Print the data that follows exactly as it stands, from its first line through the line containing "Calculations on the (010) surface of Rb2Pd3S4", and stop there.

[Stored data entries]
= = = = = = =
Calculations on the (0001) surface of Mg3YZn3 (space group No. 176) (film 11.4 angstroms in thickness) with N12-SX (remark: doubtful: it includes the strain energy of another functional's geometry) yield a surface energy of 1.20 J/m^2.
With LDA, we obtain for the (11-20) surface of Ni2Ag2In5Bi (space group No. 156) (film 4.5 angstroms in thickness) (remark: doubtful: it includes the strain energy of another functional's geometry) a surface energy of 0.74 J/m^2.
With r2SCAN, we obtain for the (100) surface of Li2BaSiTe4 (space group No. 121) (film 7.5 angstroms in thickness) a surface energy of 0.30 J/m^2.
With MACE-MPA-0 (machine-learned potential), we obtain for the (100) surface of YPt3As (space group No. 107) (film 6.0 angstroms in thickness) a surface energy of 1.24 J/m^2.
Calculations on the (010) surface of PtPd5Cu6 (space group No. 65) (film 18.9 angstroms in thickness) with HSE06 (remark: doubtful: it includes the strain energy of another functional's geometry) yield a surface energy of 1.42 J/m^2.
Calculations on the (100) surface of MnFeAl (space group No. 129) (film 4.2 angstroms in thickness) with PET-OMat-S (machine-learned potential) yield a surface energy of 2.35 J/m^2.
With HSE06, we obtain for the (100) surface of ScTaGa (space group No. 129) (film 9.7 angstroms in thickness) (remark: doubtful: it includes the strain energy of another functional's geometry) a surface energy of 2.11 J/m^2.
Calculations on the (11-20) surface of YScCS (space group No. 160) (film 5.3 angstroms in thickness) with HSE06 (remark: doubtful: it includes the strain energy of another functional's geometry) yield a surface energy of 1.88 J/m^2.
Calculations on the (010) surface of Rb2Pd3S4 (space group No. 70) (film 5.4 angstroms in thickness) with LDA (remark: doubtful: it includes the strain energy of another functional's geometry) yield a surface energy of 0.91 J/m^2.
Calculations on the (100) surface of SrYGa4 (space group No. 119) (film 4.2 angstroms in thickness) with HSE06 (remark: doubtful: it includes the strain energy of another functional's geometry) yield a surface energy of 1.00 J/m^2.
Calculations on the (010) surface of Hf2Mo3Si4 (space group No. 14) (film 6.7 angstroms in thickness) with PBEsol yield a surface energy of 2.53 J/m^2.
With HSE06, we obtain for the (001) surface of Ti3Ni2Si4 (space group No. 12) (film 20.4 angstroms in thickness) (remark: doubtful: it includes the strain energy of another functional's geometry) a surface energy of 1.76 J/m^2.
With SevenNet-l3i5 (machine-learned potential), we obtain for the (100) surface of MoPd7 (space group No. 139) (film 7.8 angstroms in thickness) a surface energy of 1.31 J/m^2.
With PBEsol, we obtain for the (010) surface of Cd2HgS3 (space group No. 36) (film 7.2 angstroms in thickness) a surface energy of 0.31 J/m^2.
With PBEsol, we obtain for the (100) surface of TiRhPtAu (space group I-4m2) (5.9 Å film) a surface energy of 2.35 J/m^2.
With PBEsol, we obtain for the (101) surface of tetragonal calcium tungsten oxide (film 9.5 angstroms in thickness) a surface energy of 0.62 J/m^2.
With PBEsol, we obtain for the (100) surface of FeRhCu2 (space group I-4m2) (7.3 Å film) a surface energy of 2.29 J/m^2.
Calculations on the (100) surface of TiRu4Ge3 (space group I4/mmm) (6.4 Å film) with r2SCAN yield a surface energy of 1.66 J/m^2.
With PBEsol, we obtain for the (100) surface of Pt4Cu3 (space group No. 139) (film 4.1 angstroms in thickness) a surface energy of 2.21 J/m^2.
Calculations on the (110) surface of Y2HfP3 (space group No. 139) (film 13.6 angstroms in thickness) with HSE06 (remark: doubtful: it includes the strain energy of another functional's geometry) yield a surface energy of 0.72 J/m^2.
As measured, ZnSe (F-43m) has a surface energy of 0.6 J/m² ((110) face, fracture energy, fracture experiments). Calculations on the (11-20) surface of ZnSe (zinc(II) selenide) (space group No. 160) (film 8.0 angstroms in thickness) with PET-MAD-S 1.6 (machine-learned potential) yield a surface energy of 0.40 J/m^2.
Calculations on the (100) surface of Sc2CoSi2 (space group P4/mbm) (12.2 Å film) with r2SCAN-L (remark: doubtful: it includes the strain energy of another functional's geometry) yield a surface energy of 1.77 J/m^2.
With r2SCAN, we obtain for the (001) surface of In2S2Se (space group No. 15) (film 11.9 angstroms in thickness) a surface energy of 0.14 J/m^2.
With LDA, we obtain for the (010) surface of CdZn2Te3 (space group No. 44) (film 13.2 angstroms in thickness) (remark: doubtful: it includes the strain energy of another functional's geometry) a surface energy of 0.40 J/m^2.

First-principles data

Compound & Symmetry & Method & Result \\
\hline
orthorhombic Pd-Cu-Au compound Pd4Cu4Au3 & #71 & DFT-r2SCAN & states at Fermi level with spin-orbit coupling 0.29 per eV per atom \\
tetragonal ordered CaPd2Sn0.5Ge1.5 & #115 & DFT-r2SCAN & states at Fermi level with spin-orbit coupling 0.42 per eV per atom \\
rhombohedral Ni-Ru-Pt-Al compound NiRu2PtAl4 & #166 & DFT-r2SCAN & states at Fermi level with spin-orbit coupling 0.38 per eV per atom; cohesive energy with spin-orbit coupling 5.38 eV/atom \\
tetragonal Ni-Pt-Cu compound NiPt9Cu2 & #123 & DFT-r2SCAN & states at Fermi level with spin-orbit coupling 0.85 per eV per atom; cohesive energy with spin-orbit coupling 5.00 eV/atom \\
tetragonal Pd-Ti-Sn compound Pd2TiSn & #123 & DFT-r2SCAN & states at Fermi level with spin-orbit coupling 0.32 per eV per atom \\
tetragonal Sr2Ag3InSb4 (strontium silver indium antimonide) & #115 & r2SCAN+rVV10 & states at Fermi level with spin-orbit coupling 0.20 per eV per atom \\
orthorhombic CoIn2TeO8 & #65 & r2SCAN+U & states at Fermi level with spin-orbit coupling 0.20 per eV per atom \\
Ca2Pt2Zn & C2/c & DFT-r2SCAN & states at Fermi level with spin-orbit coupling 0.33 per eV per atom; cohesive energy with spin-orbit coupling 4.10 eV/atom \\
monoclinic Rh-Pd-Pt compound Rh2Pd2Pt3 & #12 & DFT-r2SCAN & states at Fermi level with spin-orbit coupling 1.33 per eV per atom \\
tetragonal Sc-Cu-Bi compound Sc2Cu2Bi & #127 & DFT-r2SCAN & states at Fermi level with spin-orbit coupling 0.32 per eV per atom \\
tetragonal Hf-Pd-Zn compound Hf3Pd12Zn & #123 & DFT-r2SCAN & states at Fermi level with spin-orbit coupling 0.37 per eV per atom \\
orthorhombic Sc4AuSnO (scandium gold tin oxide) & #63 & DFT-r2SCAN & states at Fermi level with spin-orbit coupling 0.54 per eV per atom \\
orthorhombic Sr-Au-Ga compound Sr4AuGa3 & #25 & DFT-r2SCAN & states at Fermi level with spin-orbit coupling 0.77 per eV per atom \\
tetragonal Ta-W-Mo compound TaWMo2 & #123 & DFT-r2SCAN & states at Fermi level with spin-orbit coupling 0.43 per eV per atom \\
monoclinic Na3PaHf2Se6 (sodium protactinium hafnium selenide) & #12 & DFT-r2SCAN & states at Fermi level with spin-orbit coupling 0.38 per eV per atom \\
rhombohedral titanium ditelluride & #166 & r2SCAN+rVV10 & states at Fermi level with spin-orbit coupling 0.43 per eV per atom \\
orthorhombic Sr2TlN (strontium thallium nitride) & #63 & r2SCAN+rVV10 & states at Fermi level with spin-orbit coupling 0.29 per eV per atom \\
monoclinic Ba2AuGaP (barium gold gallium phosphide) & #11 & r2SCAN+rVV10 & states at Fermi level with spin-orbit coupling 0.38 per eV per atom \\
orthorhombic YHf2NiCu2Al3 & #38 & DFT-r2SCAN & states at Fermi level with spin-orbit coupling 0.57 per eV per atom; cohesive energy with spin-orbit coupling 4.87 eV/atom \\
trigonal La3As2Te & #164 & r2SCAN+rVV10 & states at Fermi level with spin-orbit coupling 0.28 per eV per atom \\
monoclinic SnSbP & #12 & r2SCAN+rVV10 & states at Fermi level with spin-orbit coupling 0.25 per eV per atom \\
Pt5GeSi & P4/mmm & DFT-r2SCAN & states at Fermi level with spin-orbit coupling 0.13 per eV per atom \\
tetragonal Sr4Zn3Sb8 (strontium zinc antimonide) & #121 & r2SCAN+rVV10 & states at Fermi level with spin-orbit coupling 0.47 per eV per atom \\
tetragonal Cr3PtN (chromium platinum nitride) & #115 & DFT-r2SCAN & states at Fermi level with spin-orbit coupling 0.75 per eV per atom; cohesive energy with spin-orbit coupling 4.59 eV/atom \\
tetragonal Sc-Hf-Ru compound ScHf5Ru4 & #123 & DFT-r2SCAN & states at Fermi level with spin-orbit coupling 0.32 per eV per atom; cohesive energy with spin-orbit coupling 6.50 eV/atom \\
tetragonal Pd4Ag3Te (palladium silver telluride) & #139 & DFT-r2SCAN & states at Fermi level with spin-orbit coupling 0.42 per eV per atom \\
Ca4Pt & Cmce & r2SCAN+rVV10 & states at Fermi level with spin-orbit coupling 0.61 per eV per atom; cohesive energy with spin-orbit coupling 3.32 eV/atom \\
orthorhombic Ca-Au-In compound CaAu2In2 & #62 & DFT-r2SCAN & states at Fermi level with spin-orbit coupling 0.35 per eV per atom \\
orthorhombic Y4SiCSb & #63 & DFT-r2SCAN & states at Fermi level with spin-orbit coupling 0.55 per eV per atom \\
cubic Sr2MgPtO6 (strontium magnesium platinum oxide) & #225 & DFT-r2SCAN & states at Fermi level with spin-orbit coupling 0.41 per eV per atom \\
monoclinic Hf-Cu-Zn compound HfCuZn11 & #12 & DFT-r2SCAN & states at Fermi level with spin-orbit coupling 0.19 per eV per atom; cohesive energy with spin-orbit coupling 2.14 eV/atom \\
hexagonal Zr6AgSb2 (zirconium silver antimonide) & #189 & DFT-r2SCAN & states at Fermi level with spin-orbit coupling 0.75 per eV per atom \\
= = = = = = =
Result
Calculations on the (0001) surface of Mg3YZn3 (space group No. 176) (film 11.4 angstroms in thickness) with N12-SX (remark: doubtful: it includes the strain energy of another functional's geometry) yield a surface energy of 1.20 J/m^2.
With LDA, we obtain for the (11-20) surface of Ni2Ag2In5Bi (space group No. 156) (film 4.5 angstroms in thickness) (remark: doubtful: it includes the strain energy of another functional's geometry) a surface energy of 0.74 J/m^2.
With r2SCAN, we obtain for the (100) surface of Li2BaSiTe4 (space group No. 121) (film 7.5 angstroms in thickness) a surface energy of 0.30 J/m^2.
With MACE-MPA-0 (machine-learned potential), we obtain for the (100) surface of YPt3As (space group No. 107) (film 6.0 angstroms in thickness) a surface energy of 1.24 J/m^2.
Calculations on the (010) surface of PtPd5Cu6 (space group No. 65) (film 18.9 angstroms in thickness) with HSE06 (remark: doubtful: it includes the strain energy of another functional's geometry) yield a surface energy of 1.42 J/m^2.
Calculations on the (100) surface of MnFeAl (space group No. 129) (film 4.2 angstroms in thickness) with PET-OMat-S (machine-learned potential) yield a surface energy of 2.35 J/m^2.
With HSE06, we obtain for the (100) surface of ScTaGa (space group No. 129) (film 9.7 angstroms in thickness) (remark: doubtful: it includes the strain energy of another functional's geometry) a surface energy of 2.11 J/m^2.
Calculations on the (11-20) surface of YScCS (space group No. 160) (film 5.3 angstroms in thickness) with HSE06 (remark: doubtful: it includes the strain energy of another functional's geometry) yield a surface energy of 1.88 J/m^2.
Calculations on the (010) surface of Rb2Pd3S4 (space group No. 70) (film 5.4 angstroms in thickness) with LDA (remark: doubtful: it includes the strain energy of another functional's geometry) yield a surface energy of 0.91 J/m^2.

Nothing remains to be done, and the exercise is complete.